Instruction for the entries that follow: retype exactly the lines from the line with "When RbCuGeF6 (P312)" to the line with "When Re4Fe7RhSi4 (P-43m)", both included, and omit all others.
━━━━━ Data provided ━━━━━
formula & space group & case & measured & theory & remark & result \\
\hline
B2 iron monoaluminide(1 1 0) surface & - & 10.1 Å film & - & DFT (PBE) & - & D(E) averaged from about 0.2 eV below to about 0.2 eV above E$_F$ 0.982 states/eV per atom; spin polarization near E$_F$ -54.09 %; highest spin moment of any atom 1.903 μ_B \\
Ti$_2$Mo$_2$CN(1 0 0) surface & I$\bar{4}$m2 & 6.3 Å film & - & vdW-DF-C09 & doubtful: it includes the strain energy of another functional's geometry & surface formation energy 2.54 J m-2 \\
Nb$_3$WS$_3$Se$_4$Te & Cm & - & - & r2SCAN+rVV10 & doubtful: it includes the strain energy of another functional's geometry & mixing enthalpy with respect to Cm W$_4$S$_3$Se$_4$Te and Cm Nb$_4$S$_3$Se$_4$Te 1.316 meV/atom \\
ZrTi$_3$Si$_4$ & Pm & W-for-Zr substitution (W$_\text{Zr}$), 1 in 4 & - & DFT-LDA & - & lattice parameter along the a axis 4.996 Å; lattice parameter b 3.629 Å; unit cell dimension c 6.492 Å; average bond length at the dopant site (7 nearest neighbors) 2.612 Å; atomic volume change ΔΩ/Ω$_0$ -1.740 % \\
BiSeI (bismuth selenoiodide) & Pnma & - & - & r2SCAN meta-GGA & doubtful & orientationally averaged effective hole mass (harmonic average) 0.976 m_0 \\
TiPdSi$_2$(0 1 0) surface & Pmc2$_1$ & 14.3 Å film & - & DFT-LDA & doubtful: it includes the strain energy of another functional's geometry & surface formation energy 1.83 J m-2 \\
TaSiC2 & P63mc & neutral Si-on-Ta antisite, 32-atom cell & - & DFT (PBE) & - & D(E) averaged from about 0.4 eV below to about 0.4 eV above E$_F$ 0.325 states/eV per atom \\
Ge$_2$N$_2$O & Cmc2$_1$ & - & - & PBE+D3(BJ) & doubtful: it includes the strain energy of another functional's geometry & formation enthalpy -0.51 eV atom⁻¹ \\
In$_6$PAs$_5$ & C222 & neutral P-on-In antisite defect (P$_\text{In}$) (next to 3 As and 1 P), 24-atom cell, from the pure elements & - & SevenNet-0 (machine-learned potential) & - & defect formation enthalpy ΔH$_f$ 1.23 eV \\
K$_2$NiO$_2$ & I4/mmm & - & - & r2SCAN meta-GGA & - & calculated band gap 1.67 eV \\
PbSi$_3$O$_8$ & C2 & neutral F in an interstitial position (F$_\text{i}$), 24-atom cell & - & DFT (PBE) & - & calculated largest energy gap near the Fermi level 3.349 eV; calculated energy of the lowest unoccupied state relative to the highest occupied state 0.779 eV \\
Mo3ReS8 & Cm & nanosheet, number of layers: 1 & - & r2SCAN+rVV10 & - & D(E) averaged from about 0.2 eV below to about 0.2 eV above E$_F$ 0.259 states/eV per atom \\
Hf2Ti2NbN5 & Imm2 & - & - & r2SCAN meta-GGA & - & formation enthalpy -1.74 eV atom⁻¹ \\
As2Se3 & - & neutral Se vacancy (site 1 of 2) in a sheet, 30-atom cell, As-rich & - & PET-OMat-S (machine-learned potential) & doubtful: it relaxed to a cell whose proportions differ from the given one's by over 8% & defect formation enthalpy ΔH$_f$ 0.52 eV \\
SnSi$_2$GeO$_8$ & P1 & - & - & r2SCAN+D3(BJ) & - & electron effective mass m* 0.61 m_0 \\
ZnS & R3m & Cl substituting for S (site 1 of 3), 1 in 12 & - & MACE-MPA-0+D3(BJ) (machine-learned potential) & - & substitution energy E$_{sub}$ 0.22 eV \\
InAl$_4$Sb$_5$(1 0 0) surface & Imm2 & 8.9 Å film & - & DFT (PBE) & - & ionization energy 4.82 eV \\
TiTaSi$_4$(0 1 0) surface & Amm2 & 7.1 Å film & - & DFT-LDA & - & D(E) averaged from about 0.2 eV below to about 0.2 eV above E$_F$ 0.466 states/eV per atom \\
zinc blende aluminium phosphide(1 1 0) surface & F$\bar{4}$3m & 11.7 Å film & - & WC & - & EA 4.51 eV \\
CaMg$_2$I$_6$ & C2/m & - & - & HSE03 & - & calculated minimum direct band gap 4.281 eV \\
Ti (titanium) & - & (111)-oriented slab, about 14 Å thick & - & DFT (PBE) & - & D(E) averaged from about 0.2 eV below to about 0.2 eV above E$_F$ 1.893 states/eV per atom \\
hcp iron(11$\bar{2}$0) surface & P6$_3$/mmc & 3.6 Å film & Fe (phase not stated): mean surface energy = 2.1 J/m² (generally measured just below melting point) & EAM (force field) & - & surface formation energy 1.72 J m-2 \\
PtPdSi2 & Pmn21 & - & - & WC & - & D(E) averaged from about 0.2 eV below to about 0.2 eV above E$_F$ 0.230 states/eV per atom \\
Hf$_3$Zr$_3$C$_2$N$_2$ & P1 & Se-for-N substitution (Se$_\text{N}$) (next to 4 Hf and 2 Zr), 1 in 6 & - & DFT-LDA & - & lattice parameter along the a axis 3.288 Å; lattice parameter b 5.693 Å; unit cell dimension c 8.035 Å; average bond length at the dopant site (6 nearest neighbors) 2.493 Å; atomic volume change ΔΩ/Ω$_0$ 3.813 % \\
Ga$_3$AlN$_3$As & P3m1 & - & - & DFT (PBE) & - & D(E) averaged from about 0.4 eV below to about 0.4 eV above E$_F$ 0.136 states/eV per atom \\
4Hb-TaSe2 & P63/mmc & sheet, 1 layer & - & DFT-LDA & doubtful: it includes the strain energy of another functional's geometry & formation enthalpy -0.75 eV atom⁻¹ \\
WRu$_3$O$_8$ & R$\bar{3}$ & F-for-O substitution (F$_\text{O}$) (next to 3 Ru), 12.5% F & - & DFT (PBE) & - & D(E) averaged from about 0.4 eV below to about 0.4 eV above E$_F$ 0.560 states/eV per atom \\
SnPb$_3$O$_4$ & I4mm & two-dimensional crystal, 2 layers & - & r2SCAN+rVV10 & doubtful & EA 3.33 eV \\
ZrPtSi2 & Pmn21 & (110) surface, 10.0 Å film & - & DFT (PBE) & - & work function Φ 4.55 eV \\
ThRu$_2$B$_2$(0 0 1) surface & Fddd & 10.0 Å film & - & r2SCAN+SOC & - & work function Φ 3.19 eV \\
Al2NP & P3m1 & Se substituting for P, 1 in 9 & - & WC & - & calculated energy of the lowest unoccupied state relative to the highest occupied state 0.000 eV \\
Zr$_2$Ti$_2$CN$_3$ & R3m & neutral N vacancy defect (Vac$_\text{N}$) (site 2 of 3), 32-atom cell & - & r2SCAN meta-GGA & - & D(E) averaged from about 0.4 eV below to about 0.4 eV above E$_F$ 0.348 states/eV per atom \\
━━━━━
━━━━━ Data provided ━━━━━
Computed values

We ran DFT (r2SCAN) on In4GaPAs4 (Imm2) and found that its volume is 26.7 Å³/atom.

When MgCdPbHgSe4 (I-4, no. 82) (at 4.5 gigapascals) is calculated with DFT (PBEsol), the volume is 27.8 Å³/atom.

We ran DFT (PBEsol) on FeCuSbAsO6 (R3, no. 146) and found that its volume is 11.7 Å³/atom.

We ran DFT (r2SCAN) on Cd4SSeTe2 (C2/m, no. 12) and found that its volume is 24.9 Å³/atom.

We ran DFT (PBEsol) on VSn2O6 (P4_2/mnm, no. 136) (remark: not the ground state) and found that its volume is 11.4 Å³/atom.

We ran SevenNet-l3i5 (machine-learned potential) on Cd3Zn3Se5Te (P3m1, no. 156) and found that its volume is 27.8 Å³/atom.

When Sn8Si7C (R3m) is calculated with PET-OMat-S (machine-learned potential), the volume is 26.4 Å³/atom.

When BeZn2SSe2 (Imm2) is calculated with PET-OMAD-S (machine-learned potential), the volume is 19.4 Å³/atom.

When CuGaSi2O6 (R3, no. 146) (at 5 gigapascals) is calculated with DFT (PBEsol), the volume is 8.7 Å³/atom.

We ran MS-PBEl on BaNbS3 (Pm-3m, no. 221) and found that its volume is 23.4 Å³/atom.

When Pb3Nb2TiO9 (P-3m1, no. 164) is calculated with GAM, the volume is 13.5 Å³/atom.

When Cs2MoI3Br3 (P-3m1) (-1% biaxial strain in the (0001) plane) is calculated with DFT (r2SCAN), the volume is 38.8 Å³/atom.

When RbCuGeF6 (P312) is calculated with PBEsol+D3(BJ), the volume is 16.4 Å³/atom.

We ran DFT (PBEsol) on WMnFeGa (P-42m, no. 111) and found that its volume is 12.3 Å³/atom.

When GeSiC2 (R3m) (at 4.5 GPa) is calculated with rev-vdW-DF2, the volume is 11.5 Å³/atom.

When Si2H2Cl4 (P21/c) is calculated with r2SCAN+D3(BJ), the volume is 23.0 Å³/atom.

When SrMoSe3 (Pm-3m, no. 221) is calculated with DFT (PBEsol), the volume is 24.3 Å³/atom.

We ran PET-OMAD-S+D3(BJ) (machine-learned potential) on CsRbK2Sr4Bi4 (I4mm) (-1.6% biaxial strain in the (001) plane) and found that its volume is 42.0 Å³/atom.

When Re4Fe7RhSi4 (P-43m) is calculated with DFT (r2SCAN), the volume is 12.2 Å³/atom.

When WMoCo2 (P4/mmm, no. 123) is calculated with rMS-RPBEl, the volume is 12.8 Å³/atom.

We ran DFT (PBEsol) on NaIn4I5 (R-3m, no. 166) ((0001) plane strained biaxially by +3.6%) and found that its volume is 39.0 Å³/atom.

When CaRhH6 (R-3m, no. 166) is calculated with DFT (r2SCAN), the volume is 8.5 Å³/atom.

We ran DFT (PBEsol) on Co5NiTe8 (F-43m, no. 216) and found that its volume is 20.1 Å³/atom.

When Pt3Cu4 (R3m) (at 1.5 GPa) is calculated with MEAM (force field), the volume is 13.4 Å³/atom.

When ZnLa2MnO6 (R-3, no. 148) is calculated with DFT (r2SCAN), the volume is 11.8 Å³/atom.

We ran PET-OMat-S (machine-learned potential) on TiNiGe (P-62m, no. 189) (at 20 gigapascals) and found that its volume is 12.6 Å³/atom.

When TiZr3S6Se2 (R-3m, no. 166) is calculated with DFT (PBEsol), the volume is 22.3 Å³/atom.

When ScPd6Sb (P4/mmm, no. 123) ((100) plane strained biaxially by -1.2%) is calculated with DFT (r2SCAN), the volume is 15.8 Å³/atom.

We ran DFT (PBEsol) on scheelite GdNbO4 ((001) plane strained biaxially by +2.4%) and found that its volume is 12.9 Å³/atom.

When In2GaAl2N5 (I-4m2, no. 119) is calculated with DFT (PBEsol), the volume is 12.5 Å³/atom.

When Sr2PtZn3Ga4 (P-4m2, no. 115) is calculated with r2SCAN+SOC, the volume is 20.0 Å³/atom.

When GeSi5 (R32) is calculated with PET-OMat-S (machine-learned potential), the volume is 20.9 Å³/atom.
━━━━━
§ Problem solution:
When RbCuGeF6 (P312) is calculated with PBEsol+D3(BJ), the volume is 16.4 Å³/atom.

We ran DFT (PBEsol) on WMnFeGa (P-42m, no. 111) and found that its volume is 12.3 Å³/atom.

When GeSiC2 (R3m) (at 4.5 GPa) is calculated with rev-vdW-DF2, the volume is 11.5 Å³/atom.

When Si2H2Cl4 (P21/c) is calculated with r2SCAN+D3(BJ), the volume is 23.0 Å³/atom.

When SrMoSe3 (Pm-3m, no. 221) is calculated with DFT (PBEsol), the volume is 24.3 Å³/atom.

We ran PET-OMAD-S+D3(BJ) (machine-learned potential) on CsRbK2Sr4Bi4 (I4mm) (-1.6% biaxial strain in the (001) plane) and found that its volume is 42.0 Å³/atom.

When Re4Fe7RhSi4 (P-43m) is calculated with DFT (r2SCAN), the volume is 12.2 Å³/atom.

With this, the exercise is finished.